> What you need to do
Since the entries below must stay intact, return each one exactly.

Extracted data: Begin

Computed values

BiSbSeTe2, atomically thin sheet by GGA-PBE → electron affinity 4.5 eV
Br2CsLi [P4/nmm], (100) surface plane, thickness t = 10.5 Å by PBE+D3 → electron affinity 1.8 eV
AgAl5 [C2/m], (100) surface, 21.0 Å film by WC (remark: doubtful) → density of states within about 0.2 eV of the Fermi level 0.384 states/eV per atom
SiGe [Pmma], (100) surface, 9.9 Å film, hydrogen-capped by vdW-DF-cx → electron affinity 3.4 eV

Extracted data: End

> Solution
Computed values

BiSbSeTe2, atomically thin sheet by GGA-PBE → electron affinity 4.5 eV
Br2CsLi [P4/nmm], (100) surface plane, thickness t = 10.5 Å by PBE+D3 → electron affinity 1.8 eV
AgAl5 [C2/m], (100) surface, 21.0 Å film by WC (remark: doubtful) → density of states within about 0.2 eV of the Fermi level 0.384 states/eV per atom
SiGe [Pmma], (100) surface, 9.9 Å film, hydrogen-capped by vdW-DF-cx → electron affinity 3.4 eV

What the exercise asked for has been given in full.